*What needs to be done*: Reproduce the data in its entirety, exactly as supplied.

*The data*:
First-principles data

the (010) monoclinic Sr5Si4 surface in C2/m (thickness t = 9.6 Å) was studied in r2SCAN+D3(BJ)-ATM, where its work function equals 3.13 eV.

Within optB88-vdW, substitutional C on the N site (next to 3 Hf and 3 Mo) in trigonal MoZr2HfN4 in P3m1 (site fraction 1/16) (remark: doubtful: it includes the strain energy of another functional's geometry) is found to have a substitution energy of 0.90 eV.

*Solved exercise*:
First-principles data

the (010) monoclinic Sr5Si4 surface in C2/m (thickness t = 9.6 Å) was studied in r2SCAN+D3(BJ)-ATM, where its work function equals 3.13 eV.

Within optB88-vdW, substitutional C on the N site (next to 3 Hf and 3 Mo) in trigonal MoZr2HfN4 in P3m1 (site fraction 1/16) (remark: doubtful: it includes the strain energy of another functional's geometry) is found to have a substitution energy of 0.90 eV.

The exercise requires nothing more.